= Task to complete =
An exact transcription of the lines below, from the first through the one containing "rhombohedral NiCr2TiO6 &", is the only output wanted.

--------------------

Compound & Symmetry & Functional & Minimum optical phonon frequency ω_min at the Γ point (imaginary modes negative) [cm-1] \\
\hline
tetragonal Ti2VAu & P4_2/mmc, #131 & HSE06 & 102.3 \\
rhombohedral NiCr2TiO6 & R3, #146 & r²SCAN & 207.5 \\
tetragonal MoRh2Ga & I4/mmm, #139 & MACE-MPA-0 (machine-learned potential) & 92.17 \\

--------------------

= Response area =
Compound & Symmetry & Functional & Minimum optical phonon frequency ω_min at the Γ point (imaginary modes negative) [cm-1] \\
\hline
tetragonal Ti2VAu & P4_2/mmc, #131 & HSE06 & 102.3 \\
rhombohedral NiCr2TiO6 & R3, #146 & r²SCAN & 207.5 \\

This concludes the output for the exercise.